Task details: All lines of the material that contain "PBEsol" must be copied out.
Content starts
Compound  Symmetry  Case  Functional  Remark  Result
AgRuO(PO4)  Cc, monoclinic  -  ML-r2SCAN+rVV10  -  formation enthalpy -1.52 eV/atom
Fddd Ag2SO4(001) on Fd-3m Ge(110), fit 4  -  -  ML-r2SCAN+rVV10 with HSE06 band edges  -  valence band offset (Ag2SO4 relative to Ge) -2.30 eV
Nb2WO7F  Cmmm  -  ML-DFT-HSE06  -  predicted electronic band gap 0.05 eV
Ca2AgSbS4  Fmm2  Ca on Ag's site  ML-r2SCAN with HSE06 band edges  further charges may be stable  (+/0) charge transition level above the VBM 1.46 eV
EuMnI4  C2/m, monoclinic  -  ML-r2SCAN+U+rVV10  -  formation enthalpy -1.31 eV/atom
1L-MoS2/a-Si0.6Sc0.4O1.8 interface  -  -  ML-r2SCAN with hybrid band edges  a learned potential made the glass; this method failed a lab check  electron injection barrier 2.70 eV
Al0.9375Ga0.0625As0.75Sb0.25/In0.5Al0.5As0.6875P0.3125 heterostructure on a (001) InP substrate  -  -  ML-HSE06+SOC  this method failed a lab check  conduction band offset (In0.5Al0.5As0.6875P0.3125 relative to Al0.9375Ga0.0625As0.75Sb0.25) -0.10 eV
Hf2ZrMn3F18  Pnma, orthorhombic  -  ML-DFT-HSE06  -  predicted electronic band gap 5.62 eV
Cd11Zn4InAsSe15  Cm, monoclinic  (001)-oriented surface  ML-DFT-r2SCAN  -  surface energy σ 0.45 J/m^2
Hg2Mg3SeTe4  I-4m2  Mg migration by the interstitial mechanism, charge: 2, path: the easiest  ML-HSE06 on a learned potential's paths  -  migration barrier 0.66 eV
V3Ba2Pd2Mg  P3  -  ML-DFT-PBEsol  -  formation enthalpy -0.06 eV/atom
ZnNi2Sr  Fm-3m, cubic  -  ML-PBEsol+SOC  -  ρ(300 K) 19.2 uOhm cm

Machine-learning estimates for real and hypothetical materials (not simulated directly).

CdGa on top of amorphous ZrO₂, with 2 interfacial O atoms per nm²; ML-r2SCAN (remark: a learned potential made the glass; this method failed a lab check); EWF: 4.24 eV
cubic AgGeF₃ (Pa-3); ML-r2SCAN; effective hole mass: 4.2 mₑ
Content ends
Answer area:
V3Ba2Pd2Mg  P3  -  ML-DFT-PBEsol  -  formation enthalpy -0.06 eV/atom
ZnNi2Sr  Fm-3m, cubic  -  ML-PBEsol+SOC  -  ρ(300 K) 19.2 uOhm cm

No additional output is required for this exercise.